#### WORK TASK:
When you reach the line containing "Ni 4.902 12.983 17.858" in the entries below, begin reproducing lines exactly, and stop once the line containing "Ni 1.815 4.763 24.066" is done.

Collected data:

-=-=-=-=-

Al 0.858 7.691 23.997
Ni 3.321 7.691 23.997
Ni 0.037 10.037 23.997
Al 2.5 10.037 23.997
Ni 1.679 12.383 23.997
Al 4.142 12.383 23.997
Ni 1.679 1.826 26.024
Al 4.142 1.826 26.024
Al 0.858 4.172 26.024
Ni 3.321 4.172 26.024
Ni 0.037 6.518 26.024
Al 2.5 6.518 26.024
Ni 1.679 8.864 26.024
Al 4.142 8.864 26.024
Al 0.858 11.21 26.024
Ni 3.321 11.21 26.024
Ni 0.037 13.556 26.024
Al 2.5 13.556 26.024

The stack (80 Al and 30 Ni atoms), relaxed in r2SCAN under constraints:
110
Lattice="4.9263 0 0 0 14.0764 0 0 0 34" pbc="T T F"
Al 1.666 0 6.5
Al 4.129 1.408 6.5
Al 1.666 2.815 6.5
Al 4.129 4.223 6.5
Al 1.666 5.631 6.5
Al 4.129 7.038 6.5
Al 1.666 8.446 6.5
Al 4.129 9.853 6.5
Al 1.666 11.261 6.5
Al 4.129 12.669 6.5
Al 3.303 0 8.803
Al 0.84 1.408 8.803
Al 3.303 2.815 8.803
Al 0.84 4.223 8.803
Al 3.303 5.631 8.803
Al 0.84 7.038 8.803
Al 3.303 8.446 8.803
Al 0.84 9.853 8.803
Al 3.303 11.261 8.803
Al 0.84 12.669 8.803
Al 2.468 1.389 11.102
Al 0.007 2.806 11.105
Al 2.483 4.213 11.109
Al 0.027 5.624 11.103
Al 2.502 7.035 11.095
Al 0.033 8.44 11.126
Al 2.493 9.845 11.113
Al 0.01 11.238 11.098
Al 2.442 12.652 11.095
Al 4.921 14.069 11.089
Al 4.056 12.657 13.348
Al 4.113 1.389 13.419
Al 1.634 2.783 13.404
Al 4.112 4.219 13.427
Al 1.702 5.612 13.409
Al 4.154 7.01 13.438
Al 1.698 8.449 13.426
Al 1.632 11.252 13.439
Al 1.59 14.072 13.395
Al 4.142 9.883 13.46
Al 3.295 2.759 15.647
Al 0.616 12.637 15.599
Al 3.171 14.013 15.622
Al 0.856 4.214 15.672
Al 0.95 7.009 15.669
Al 3.521 8.489 15.681
Al 3.321 5.601 15.808
Al 0.989 9.719 15.813
Al 0.853 1.472 15.859
Al 3.138 11.293 15.854
Ni 3.989 12.829 17.624
Ni 2.078 3.346 17.7
Ni 0.25 8.067 17.729
Al 2.947 1.026 18.05
Al 4.558 3.307 18.04
Al 1.247 5.668 18.049
Ni 2.12 10.288 17.952
Al 4.575 10.432 18.044
Al 2.753 7.914 18.093
Al 1.487 12.729 18.065
Ni 0.497 0.968 18.152
Ni 3.723 5.649 18.155
Al 1.315 2.183 20.029
Al 2.891 4.44 20.028
Al 4.582 6.876 20.025
Al 1.256 9.163 20
Ni 3.718 9.197 19.984
Ni 0.52 11.53 20.022
Al 2.964 11.538 20.004
Al 4.556 13.83 20.018
Ni 3.792 2.111 20.073
Ni 0.418 4.512 20.052
Ni 2.122 6.78 20.116
Ni 2.088 13.907 20.087
Ni 0.473 8.007 22.047
Al 4.571 10.351 22.042
Ni 3.744 12.698 22.047
Ni 0.467 0.965 22.075
Al 2.931 0.97 22.078
Ni 2.105 3.313 22.056
Al 4.568 3.316 22.071
Al 1.272 5.652 22.081
Ni 3.739 5.664 22.074
Al 2.934 8.021 22.059
Ni 2.109 10.351 22.056
Al 1.284 12.692 22.067
Al 1.282 2.141 24.082
Ni 3.745 2.141 24.082
Ni 0.461 4.488 24.082
Al 2.924 4.488 24.082
Ni 2.103 6.834 24.082
Al 4.566 6.834 24.082
Al 1.282 9.18 24.082
Ni 3.745 9.18 24.082
Ni 0.461 11.526 24.082
Al 2.924 11.526 24.082
Ni 2.103 13.872 24.082
Al 4.566 13.872 24.082
Ni 0.461 0.968 26.108
Al 2.924 0.968 26.108
Ni 2.103 3.314 26.108
Al 4.566 3.314 26.108
Al 1.282 5.661 26.108
Ni 3.745 5.661 26.108
Ni 0.461 8.007 26.108
Al 2.924 8.007 26.108
Ni 2.103 10.353 26.108
Al 4.566 10.353 26.108
Al 1.282 12.699 26.108
Ni 3.745 12.699 26.108

The stack (80 Al and 30 Ni atoms), relaxed in r2SCAN under constraints:
110
Lattice="4.9263 0 0 0 14.0764 0 0 0 34" pbc="T T F"
Al 1.666 0 6.5
Al 4.129 1.408 6.5
Al 1.666 2.815 6.5
Al 4.129 4.223 6.5
Al 1.666 5.631 6.5
Al 4.129 7.038 6.5
Al 1.666 8.446 6.5
Al 4.129 9.853 6.5
Al 1.666 11.261 6.5
Al 4.129 12.669 6.5
Al 3.303 0 8.803
Al 0.84 1.408 8.803
Al 3.303 2.815 8.803
Al 0.84 4.223 8.803
Al 3.303 5.631 8.803
Al 0.84 7.038 8.803
Al 3.303 8.446 8.803
Al 0.84 9.853 8.803
Al 3.303 11.261 8.803
Al 0.84 12.669 8.803
Al 0.03 -0.001 11.125
Al 2.493 1.401 11.118
Al 0.031 2.807 11.099
Al 2.498 4.214 11.094
Al 0.037 5.62 11.111
Al 2.5 7.031 11.091
Al 0.019 8.443 11.097
Al 2.49 9.858 11.097
Al 0.032 11.262 11.108
Al 2.496 12.668 11.112
Al 1.695 2.817 13.429
Al 4.153 4.2 13.418
Al 1.711 5.651 13.398
Al 4.155 7.046 13.408
Al 1.676 8.437 13.364
Al 4.131 9.863 13.398
Al 1.701 11.244 13.423
Al 4.148 12.651 13.448
Al 1.672 14.067 13.439
Al 4.13 1.403 13.452
Al 0.893 4.344 15.639
Al 3.27 8.467 15.623
Al 0.832 9.736 15.644
Al 0.863 1.433 15.677
Al 3.459 5.569 15.661
Al 0.96 12.626 15.691
Al 3.381 0.011 15.789
Al 3.252 2.754 15.848
Al 0.908 7.046 15.847
Al 3.411 11.331 15.829
Ni 0.03 5.737 17.708
Ni 1.886 8.464 17.688
Ni 2.012 1.265 17.789
Ni 4.902 12.983 17.858
Al 2.507 5.993 18.049
Al 4.344 8.247 18.025
Al 2.492 12.918 18.046
Al 4.397 1.303 18.052
Al 1.02 3.518 18.101
Ni 3.45 3.627 18.058
Ni 3.43 10.604 18.098
Al 0.944 10.709 18.075
Al 0.987 0.079 19.971
Ni 3.448 0.079 19.971
Al 2.629 2.407 20.017
Ni 1.831 4.778 20.044
Al 4.29 4.795 20.014
Al 0.97 7.115 19.972
Ni 3.438 7.113 20.022
Al 2.583 9.425 20.012
Ni 0.116 9.452 20.028
Al 4.262 11.823 20.026
Ni 0.153 2.441 20.096
Ni 1.805 11.787 20.088
Ni 1.801 1.245 22.033
Al 4.265 1.232 22.047
Ni 0.18 5.941 22.042
Al 2.638 5.944 22.05
Ni 1.79 8.282 22.04
Al 4.259 8.28 22.047
Ni 0.179 12.976 22.037
Al 2.638 12.989 22.045
Al 0.999 3.6 22.061
Ni 3.459 3.592 22.06
Al 0.972 10.621 22.057
Ni 3.435 10.63 22.058
Al 0.994 0.071 24.066
Ni 3.457 0.071 24.066
Ni 0.173 2.417 24.066
Al 2.636 2.417 24.066
Ni 1.815 4.763 24.066
Al 4.278 4.763 24.066
Al 0.994 7.109 24.066
Ni 3.457 7.109 24.066
Ni 0.173 9.455 24.066
Al 2.636 9.455 24.066
Ni 1.815 11.801 24.066
Al 4.278 11.801 24.066
Ni 1.815 1.244 26.093
Al 4.278 1.244 26.093
Al 0.994 3.59 26.093
Ni 3.457 3.59 26.093
Ni 0.173 5.936 26.093
Al 2.636 5.936 26.093
Ni 1.815 8.282 26.093
Al 4.278 8.282 26.093
Al 0.994 10.628 26.093
Ni 3.457 10.628 26.093
Ni 0.173 12.974 26.093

-=-=-=-=-

#### EXERCISE RESULT:
Ni 4.902 12.983 17.858
Al 2.507 5.993 18.049
Al 4.344 8.247 18.025
Al 2.492 12.918 18.046
Al 4.397 1.303 18.052
Al 1.02 3.518 18.101
Ni 3.45 3.627 18.058
Ni 3.43 10.604 18.098
Al 0.944 10.709 18.075
Al 0.987 0.079 19.971
Ni 3.448 0.079 19.971
Al 2.629 2.407 20.017
Ni 1.831 4.778 20.044
Al 4.29 4.795 20.014
Al 0.97 7.115 19.972
Ni 3.438 7.113 20.022
Al 2.583 9.425 20.012
Ni 0.116 9.452 20.028
Al 4.262 11.823 20.026
Ni 0.153 2.441 20.096
Ni 1.805 11.787 20.088
Ni 1.801 1.245 22.033
Al 4.265 1.232 22.047
Ni 0.18 5.941 22.042
Al 2.638 5.944 22.05
Ni 1.79 8.282 22.04
Al 4.259 8.28 22.047
Ni 0.179 12.976 22.037
Al 2.638 12.989 22.045
Al 0.999 3.6 22.061
Ni 3.459 3.592 22.06
Al 0.972 10.621 22.057
Ni 3.435 10.63 22.058
Al 0.994 0.071 24.066
Ni 3.457 0.071 24.066
Ni 0.173 2.417 24.066
Al 2.636 2.417 24.066
Ni 1.815 4.763 24.066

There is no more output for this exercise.